- **EXERCISE REQUIREMENTS**: Please find every line of the listing below where "r²SCAN" occurs and copy it.
________
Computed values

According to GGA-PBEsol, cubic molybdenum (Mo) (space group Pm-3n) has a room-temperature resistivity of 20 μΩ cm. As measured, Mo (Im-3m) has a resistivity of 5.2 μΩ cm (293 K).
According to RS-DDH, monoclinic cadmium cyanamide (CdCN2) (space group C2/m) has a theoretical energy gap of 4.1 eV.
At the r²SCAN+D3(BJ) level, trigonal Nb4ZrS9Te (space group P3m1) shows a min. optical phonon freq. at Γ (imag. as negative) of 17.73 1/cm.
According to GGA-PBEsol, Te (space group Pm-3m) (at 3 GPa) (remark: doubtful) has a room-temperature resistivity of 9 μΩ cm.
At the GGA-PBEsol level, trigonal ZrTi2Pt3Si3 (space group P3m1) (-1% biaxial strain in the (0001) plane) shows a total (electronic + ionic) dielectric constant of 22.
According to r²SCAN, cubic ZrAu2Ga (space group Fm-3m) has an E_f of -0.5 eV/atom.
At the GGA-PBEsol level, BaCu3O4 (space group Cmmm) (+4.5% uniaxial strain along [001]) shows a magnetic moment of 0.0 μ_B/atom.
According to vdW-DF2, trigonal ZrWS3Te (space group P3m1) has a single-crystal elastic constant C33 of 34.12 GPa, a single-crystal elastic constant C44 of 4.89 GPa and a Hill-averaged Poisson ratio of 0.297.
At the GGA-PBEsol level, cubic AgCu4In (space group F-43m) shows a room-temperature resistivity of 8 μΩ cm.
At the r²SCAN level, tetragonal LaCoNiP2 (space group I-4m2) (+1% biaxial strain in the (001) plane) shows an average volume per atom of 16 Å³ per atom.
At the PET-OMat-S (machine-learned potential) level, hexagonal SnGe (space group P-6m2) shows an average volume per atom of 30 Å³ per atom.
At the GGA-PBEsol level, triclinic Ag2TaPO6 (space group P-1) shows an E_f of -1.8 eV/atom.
________
- **EXPECTED ANSWER**:
At the r²SCAN+D3(BJ) level, trigonal Nb4ZrS9Te (space group P3m1) shows a min. optical phonon freq. at Γ (imag. as negative) of 17.73 1/cm.
According to r²SCAN, cubic ZrAu2Ga (space group Fm-3m) has an E_f of -0.5 eV/atom.
At the r²SCAN level, tetragonal LaCoNiP2 (space group I-4m2) (+1% biaxial strain in the (001) plane) shows an average volume per atom of 16 Å³ per atom.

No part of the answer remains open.